* [YOUR TASK]: What do the lines say from the one containing "29. AsSe3Zr3 (P6_3/m, no." to the end of the records? Restate them word for word, and only those.
*** AVAILABLE RECORDS ***
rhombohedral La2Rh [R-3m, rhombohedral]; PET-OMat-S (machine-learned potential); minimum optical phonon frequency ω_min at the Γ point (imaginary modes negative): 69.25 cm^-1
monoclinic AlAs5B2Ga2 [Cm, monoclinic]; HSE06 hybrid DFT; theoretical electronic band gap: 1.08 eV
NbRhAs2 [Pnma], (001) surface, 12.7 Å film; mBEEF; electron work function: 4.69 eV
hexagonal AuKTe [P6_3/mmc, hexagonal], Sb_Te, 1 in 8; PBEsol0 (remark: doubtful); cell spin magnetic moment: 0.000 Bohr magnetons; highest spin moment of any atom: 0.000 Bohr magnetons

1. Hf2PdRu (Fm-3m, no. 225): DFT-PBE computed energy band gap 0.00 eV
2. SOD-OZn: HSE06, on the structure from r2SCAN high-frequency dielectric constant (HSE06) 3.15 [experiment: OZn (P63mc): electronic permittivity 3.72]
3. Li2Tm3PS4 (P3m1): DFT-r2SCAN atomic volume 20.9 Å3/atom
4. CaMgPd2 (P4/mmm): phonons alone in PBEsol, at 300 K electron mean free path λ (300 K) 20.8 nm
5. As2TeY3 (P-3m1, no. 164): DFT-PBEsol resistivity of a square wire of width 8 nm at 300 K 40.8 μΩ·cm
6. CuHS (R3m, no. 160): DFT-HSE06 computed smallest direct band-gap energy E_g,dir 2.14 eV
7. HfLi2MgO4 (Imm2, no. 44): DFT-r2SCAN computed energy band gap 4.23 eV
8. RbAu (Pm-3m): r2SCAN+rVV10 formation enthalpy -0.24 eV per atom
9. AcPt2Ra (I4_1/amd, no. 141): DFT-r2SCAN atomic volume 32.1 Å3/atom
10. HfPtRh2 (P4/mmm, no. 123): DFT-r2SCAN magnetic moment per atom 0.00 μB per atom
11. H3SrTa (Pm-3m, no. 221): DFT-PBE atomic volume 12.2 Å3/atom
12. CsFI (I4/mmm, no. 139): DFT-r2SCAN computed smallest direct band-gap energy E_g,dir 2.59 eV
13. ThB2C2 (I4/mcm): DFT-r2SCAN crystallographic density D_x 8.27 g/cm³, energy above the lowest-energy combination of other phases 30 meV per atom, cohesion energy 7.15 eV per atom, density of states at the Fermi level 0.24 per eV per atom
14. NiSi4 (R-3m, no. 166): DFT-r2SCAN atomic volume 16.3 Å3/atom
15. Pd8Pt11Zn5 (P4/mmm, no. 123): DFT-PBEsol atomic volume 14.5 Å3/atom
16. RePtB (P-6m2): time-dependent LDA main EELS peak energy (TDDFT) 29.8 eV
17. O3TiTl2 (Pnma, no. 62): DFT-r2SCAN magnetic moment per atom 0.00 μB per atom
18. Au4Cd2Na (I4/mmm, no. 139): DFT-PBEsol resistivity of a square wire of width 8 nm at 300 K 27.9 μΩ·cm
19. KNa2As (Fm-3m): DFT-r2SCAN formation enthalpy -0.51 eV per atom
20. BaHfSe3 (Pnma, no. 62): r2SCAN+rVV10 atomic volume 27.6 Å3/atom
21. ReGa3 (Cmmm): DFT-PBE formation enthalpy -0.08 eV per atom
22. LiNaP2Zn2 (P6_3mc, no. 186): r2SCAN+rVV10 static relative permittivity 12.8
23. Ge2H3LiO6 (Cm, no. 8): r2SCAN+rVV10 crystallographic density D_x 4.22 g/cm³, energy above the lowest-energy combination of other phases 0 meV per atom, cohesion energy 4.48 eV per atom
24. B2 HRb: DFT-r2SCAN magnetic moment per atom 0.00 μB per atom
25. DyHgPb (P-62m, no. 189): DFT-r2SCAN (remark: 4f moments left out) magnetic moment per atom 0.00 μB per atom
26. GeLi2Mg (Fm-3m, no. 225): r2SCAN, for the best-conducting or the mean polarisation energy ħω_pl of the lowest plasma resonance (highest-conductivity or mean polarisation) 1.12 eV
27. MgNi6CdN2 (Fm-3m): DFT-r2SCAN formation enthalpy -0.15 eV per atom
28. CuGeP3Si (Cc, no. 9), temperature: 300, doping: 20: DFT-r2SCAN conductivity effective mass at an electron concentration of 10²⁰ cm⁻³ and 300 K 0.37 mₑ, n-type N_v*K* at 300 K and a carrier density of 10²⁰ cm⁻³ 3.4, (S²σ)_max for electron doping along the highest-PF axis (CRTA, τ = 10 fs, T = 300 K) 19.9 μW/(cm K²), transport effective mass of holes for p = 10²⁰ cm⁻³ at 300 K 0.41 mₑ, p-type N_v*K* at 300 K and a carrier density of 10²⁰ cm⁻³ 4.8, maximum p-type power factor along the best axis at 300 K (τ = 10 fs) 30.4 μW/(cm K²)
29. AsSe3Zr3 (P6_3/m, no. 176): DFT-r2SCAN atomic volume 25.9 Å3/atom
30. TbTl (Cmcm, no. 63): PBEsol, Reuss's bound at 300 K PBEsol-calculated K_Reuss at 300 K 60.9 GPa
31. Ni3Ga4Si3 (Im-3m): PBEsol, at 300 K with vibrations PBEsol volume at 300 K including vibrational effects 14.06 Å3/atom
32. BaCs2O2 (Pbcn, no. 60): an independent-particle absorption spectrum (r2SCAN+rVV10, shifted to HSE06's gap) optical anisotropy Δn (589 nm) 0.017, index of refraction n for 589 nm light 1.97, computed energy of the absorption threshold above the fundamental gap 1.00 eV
*** End of AVAILABLE RECORDS ***
* [EXPECTED OUTPUT]:
29. AsSe3Zr3 (P6_3/m, no. 176): DFT-r2SCAN atomic volume 25.9 Å3/atom
30. TbTl (Cmcm, no. 63): PBEsol, Reuss's bound at 300 K PBEsol-calculated K_Reuss at 300 K 60.9 GPa
31. Ni3Ga4Si3 (Im-3m): PBEsol, at 300 K with vibrations PBEsol volume at 300 K including vibrational effects 14.06 Å3/atom
32. BaCs2O2 (Pbcn, no. 60): an independent-particle absorption spectrum (r2SCAN+rVV10, shifted to HSE06's gap) optical anisotropy Δn (589 nm) 0.017, index of refraction n for 589 nm light 1.97, computed energy of the absorption threshold above the fundamental gap 1.00 eV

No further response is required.